◆ Problem: Could you output each line of the data that follows exactly?

#### Data section ####

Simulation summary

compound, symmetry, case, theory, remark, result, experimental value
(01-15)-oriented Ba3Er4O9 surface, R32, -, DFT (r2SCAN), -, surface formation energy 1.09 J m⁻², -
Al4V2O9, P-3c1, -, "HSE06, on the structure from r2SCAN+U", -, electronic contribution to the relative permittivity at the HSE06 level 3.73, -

####

◆ Response to the task:
Simulation summary

compound, symmetry, case, theory, remark, result, experimental value
(01-15)-oriented Ba3Er4O9 surface, R32, -, DFT (r2SCAN), -, surface formation energy 1.09 J m⁻², -
Al4V2O9, P-3c1, -, "HSE06, on the structure from r2SCAN+U", -, electronic contribution to the relative permittivity at the HSE06 level 3.73, -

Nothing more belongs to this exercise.